» **Your task**:
Copy out exactly the stretch of the listing below that begins at the line containing "CuFeSb2Te2 (Pmc21, orthorhombic)" and ends at the line containing "the Co-Ni-Ir-Al compound", and copy nothing outside it.

» **Provided records**:
DFT results

Calculations on CoEr₃Si₃ (space group C2/m, #12) with r²SCAN yield a principal EFG component Vzz at the Co site of -4.84 ×10²¹ V/m², an EFG asymmetry parameter η at the Co site of 0.94, an absolute value of the nuclear quadrupole coupling constant of cobalt of 49.1 MHz and a highest-frequency Co NQR line of 9.52 MHz.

According to DFT-r2SCAN, the (211) surface plane of CaAl2S4 (calcium thioaluminate) (Imma) has a γ_surf of 0.27 J/m2. At the DFT-r2SCAN level, the (10-10) surface plane of SrIn2As2 (P6_3/mmc) shows a γ_surf of 0.64 J/m2. According to r2SCAN+rVV10, the (101) surface plane of ordered Cs0.75Na0.25Te (Immm) has a γ_surf of 0.24 J/m2. According to r2SCAN+rVV10, the (530) surface plane of ordered CdSe0.2S0.8 (Cmc2_1) has a γ_surf of 0.52 J/m2. According to DFT-r2SCAN, the (10-11) surface plane of Chevrel-phase YbMo6S8 has a γ_surf of 0.57 J/m2. At the DFT-r2SCAN level, the (010) surface plane of Sr2GeO4 (strontium orthogermanate) (P2_1/c) shows a γ_surf of 0.89 J/m2. According to DFT-r2SCAN, the (11-1) surface plane of Ca8Ta11SbO38 (P2) has a γ_surf of 1.10 J/m2. At the DFT-r2SCAN level, the (0001) surface plane of Ba3SrTa2O9 (P6_3/m) shows a γ_surf of 0.87 J/m2. At the DFT-r2SCAN level, the (114) surface plane of NaTaN2 (I-42d) (remark: may be polar) shows a γ_surf of 1.95 J/m2. According to DFT-r2SCAN, the (001) surface plane of stannite Cu2HgGeTe4 (I-42m) has a γ_surf of 0.33 J/m2. At the DFT-r2SCAN level, the (010) surface of Mn6AlSi (C2/m) shows a γ_surf of 1.86 J/m2. At the DFT-r2SCAN level, the (13-41) surface plane of La3Au4 (R-3) shows a γ_surf of 0.98 J/m2.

lead tin sulfide (PbSnS2) (Pmmn, orthorhombic) was studied in WC (remark: doubtful: it includes the strain energy of another functional's geometry), where its enthalpy of formation equals -0.51 eV/atom.
TaRuO4 (I41md) was studied in MACE-MPA-0 (machine-learned potential), where its atomic volume equals 11.5 Å³/atom.
Within PET-MAD-S 1.6 (machine-learned potential), ordered PbS0.25Se0.25Te0.5 (C2/m, monoclinic) is found to have an enthalpy of formation of -0.59 eV/atom.
CaCr2O6 (C2/m) was studied in mTASK, where its maximum spin magnetic moment on a single atom equals 1.339 Bohr magnetons.
the sodium bifluoride (001) surface (Pnnm, orthorhombic) (film 10.3 angstroms in thickness) was studied in LDA (remark: doubtful: it includes the strain energy of another functional's geometry), where its surface energy γ equals 0.53 J m⁻².
A (001) slab of La-Ir-Al compound LaIrAl2 (Cmcm, orthorhombic) (film 14.6 angstroms in thickness) was studied in SevenNet-0 (machine-learned potential), where its surface energy γ equals 0.97 J m⁻².
A (11-20) slab of Co-Ni compound CoNi5 (P-6m2, hexagonal) (film 4.9 angstroms in thickness) was studied in HSE06, where its calculated band gap equals 0.00 eV.
the Mg-Zn-Sn compound Mg3Zn2Sn (P4/mmm, tetragonal) was studied in r²SCAN, where its lattice parameter a equals 3.273 angstrom and its c lattice constant equals 10.92 angstrom.
Within HSE06, the Ca-Ti-In-Ga compound CaTi2In2Ga2 (Imm2, orthorhombic) is found to have an electronic density of states near the Fermi level (within about 0.4 eV) of 0.580 states/eV per atom, a shear modulus (VRH average) of 46.08 GPa, an aggregate Young's modulus Y (VRH) of 116.0 GPa, a max. Γ phonon freq. (computed cell) of 246.8 cm^-1, an energy of mixing ΔE_mix (reference states: CaTi2Ga4 and CaTi2In4, both in space group I4/mmm) of 32.03 meV per atom and a Poisson's ratio (Voigt–Reuss–Hill average) of 0.259.
A (010) slab of lithium cadmium indium selenide (LiCdInSe3) (Cm, monoclinic) (film 10.5 angstroms in thickness) was studied in HSE06, where its calculated lowest direct bandgap equals 2.544 eV.
Within r2SCAN+rVV10, a Pd-on-Ti substitution (Pd_Ti) in 1T-titanium disulfide (P-3m1, trigonal) (1 out of 9) is found to have a calculated maximum gap around the Fermi energy of 0.259 eV and a calculated gap between the highest occupied and lowest unoccupied levels of 0.259 eV. In experiments on undoped TiS2 (P-3m1), the band gap is 0.2 eV (approximate, degenerate semiconductor).
Within PBEsol, the (001) surface of GdNbO4 (I41/a) (8.3 Å film) is found to have a surface energy γ of 0.87 J m⁻².
Within r2SCAN+rVV10, a (010) slab of Ta-Co compound Ta5Co (Cmmm, orthorhombic) (film 13.3 angstroms in thickness) is found to have a surface energy γ of 3.00 J m⁻².
Within HISS, S substituting for Te in PdTe2 (P-3m1) (1 in 36) is found to have an electronic density of states near the Fermi level (within about 0.4 eV) of 0.367 states/eV per atom.
A neutral Ar interstitial defect (Ar_i) in Sc-Ni-Al compound Sc3NiAl5 (P31m, trigonal) (27-atom host supercell) was studied in PBEsol, where its electronic density of states near the Fermi level (within about 0.4 eV) equals 0.412 states/eV per atom.
Within PBEsol, neutral antisite Mg on the Au sublattice (Mg_Au) in Mg-Au-Ag compound Mg2AuAg (P4/mmm, tetragonal) (32-atom host supercell) is found to have an electronic density of states near the Fermi level (within about 0.4 eV) of 0.290 states/eV per atom.
Within LDA, an Al-on-Sn substitution (Al_Sn) in ordered Sn0.2Ge0.8 (C2/m, monoclinic) (1 out of 6) is found to have an electronic density of states near the Fermi level (within about 0.4 eV) of 0.104 states/eV per atom.
Within PBEsol, chromium titanium hafnium nitride (CrTiHfN3) (P3m1, trigonal) (remark: not the ground state) is found to have a bulk elastic modulus of 278 GPa.
Within r²SCAN, the (100) surface of YHf2Zr3N6 (C2/m) (20.6 Å film) is found to have an average nearest-neighbor distance of 2.237 angstrom, a distance between the top and bottom atomic planes of the slab of 18.58 angstrom and a minimum interatomic distance of 2.101 angstrom.
A (111) slab of rubidium palladium fluoride (Rb2PdF6) (Fm-3m, cubic) (film 19.8 angstroms in thickness) was studied in r2SCAN+D3(BJ)-ATM, where its ionization energy equals 7.38 eV.
Within LDA, a Sb-on-Se substitution (Sb_Se) in CdAg2SiS3Se (Cm, monoclinic) (1 out of 4) (remark: doubtful: it includes the strain energy of another functional's geometry) is found to have an energy of substitution of 1.67 eV.
ordered Cd0.5Mg0.125Zn0.375O (P1, triclinic) was studied in MACE-MPA-0 (machine-learned potential), where its isotropic aggregate VS equals 2.216 km/s and its ΘD (elastic) equals 305.5 K.
CuFeSb2Te2 (Pmc21, orthorhombic) was studied in LDA (remark: not the ground state), where its electronic density of states near the Fermi level (within about 0.4 eV) equals 0.744 states/eV per atom, its electron spin polarization in an energy window around EF equals -53.87 % and its maximum spin magnetic moment on a single atom equals 2.161 Bohr magnetons.
Within HSE06, a neutral Sb vacancy (site 2 of 2) in Sr8Sb5Te (I-4) (28-atom cell) is found to have an electronic density of states near the Fermi level (within about 0.4 eV) of 0.101 states/eV per atom.
the Co-Ni-Ir-Al compound Co2Ni2IrAl5 (C2/m, monoclinic) was studied in MACE-MPA-0 (machine-learned potential), where its bulk elastic modulus equals 189 GPa.
A (010) slab of V-W compound V4W5 (C2/m, monoclinic) (film 6.5 angstroms in thickness) was studied in r²SCAN, where its average nearest-neighbor distance equals 2.620 angstrom, its distance between the top and bottom atomic planes of the slab equals 4.307 angstrom and its minimum interatomic distance equals 2.598 angstrom.
Within PBEsol, a (001) slab of Mn-Ga-Sn compound MnGaSn (I4/mmm, tetragonal) (film 18.3 angstroms in thickness) is found to have an average nearest-neighbor distance of 2.634 angstrom, a distance between the top and bottom atomic planes of the slab of 16.62 angstrom and a minimum interatomic distance of 2.522 angstrom.
Within HSE06, a neutral missing Ge atom (v_Ge) in In2Ag2GeSe6 (Cc, monoclinic) (44-atom host supercell) is found to have a calculated maximum gap around the Fermi energy of 1.168 eV and a calculated gap between the highest occupied and lowest unoccupied levels of 1.168 eV. When undoped In2Ag2GeSe6 (Cc) is measured, the optical gap is 1.59 eV (single crystal, 200 K).
Within r²SCAN, the Ni-Pd-Cu-Zn compound NiPdCu4Zn6 (I4/mmm, tetragonal) is found to have an electronic density of states near the Fermi level (within about 0.4 eV) of 0.320 states/eV per atom.
Within PBEsol+DMFT, a Ge-on-Ga substitution (Ge_Ga) in Cr-Ir-Ga compound CrIrGa2 (Fm-3m, cubic) (1 out of 16) is found to have a max. long-lived d moment (PM state) of 3.182 Bohr magnetons and a maximum equal-time d-shell moment of 3.482 Bohr magnetons.
the AlCdSbSe (11-20) surface (R3m, rhombohedral) (film 15.2 angstroms in thickness) was studied in r²SCAN, where its surface energy γ equals 0.48 J m⁻².
the W-Rh compound WRh2 (I41/amd, tetragonal) was studied in PBEsol (remark: without LO-TO splitting), where its highest optical phonon frequency at Γ equals 244 cm^-1.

» **Task output**:
CuFeSb2Te2 (Pmc21, orthorhombic) was studied in LDA (remark: not the ground state), where its electronic density of states near the Fermi level (within about 0.4 eV) equals 0.744 states/eV per atom, its electron spin polarization in an energy window around EF equals -53.87 % and its maximum spin magnetic moment on a single atom equals 2.161 Bohr magnetons.
Within HSE06, a neutral Sb vacancy (site 2 of 2) in Sr8Sb5Te (I-4) (28-atom cell) is found to have an electronic density of states near the Fermi level (within about 0.4 eV) of 0.101 states/eV per atom.
the Co-Ni-Ir-Al compound Co2Ni2IrAl5 (C2/m, monoclinic) was studied in MACE-MPA-0 (machine-learned potential), where its bulk elastic modulus equals 189 GPa.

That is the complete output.